*Problem:* All lines from the one containing "Q: What does r²SCAN+U" through the end of the data below are to be transcribed exactly. Leave out the rest.

*Data under study:*
┄┄┄┄┄┄

DFT results

Q: What does r²SCAN+rVV10 give for monoclinic CsTl2BS3 [P21/m]?
A: The average electron effective mass is 0.61 m0.

Q: What does r2SCAN give for tetragonal VPt5P [P4/mmm]?
A: The density of electronic states at εF is 0.42 per eV per atom.

Q: What does r²SCAN+U give for CrHPO3·2H2O [P212121]?
A: The dNN(H–O) is 0.97 Å, the dNN(H–P) is 1.40 Å, the dNN(P–O) is 1.53 Å and the dNN(Cr–O) is 2.02 Å.

Task: estimate the r2SCAN result for BaSr2Ag [Pnma].
Answer: dNN(Sr–Ag) 3.30 Å and dNN(Ba–Ag) 3.38 Å

Task: estimate the r²SCAN+rVV10 result for C4H12Cl2CoN20 [P4nc].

┄┄┄┄┄┄

*Exercise output:*
Q: What does r²SCAN+U give for CrHPO3·2H2O [P212121]?
A: The dNN(H–O) is 0.97 Å, the dNN(H–P) is 1.40 Å, the dNN(P–O) is 1.53 Å and the dNN(Cr–O) is 2.02 Å.

Task: estimate the r2SCAN result for BaSr2Ag [Pnma].
Answer: dNN(Sr–Ag) 3.30 Å and dNN(Ba–Ag) 3.38 Å

Task: estimate the r²SCAN+rVV10 result for C4H12Cl2CoN20 [P4nc].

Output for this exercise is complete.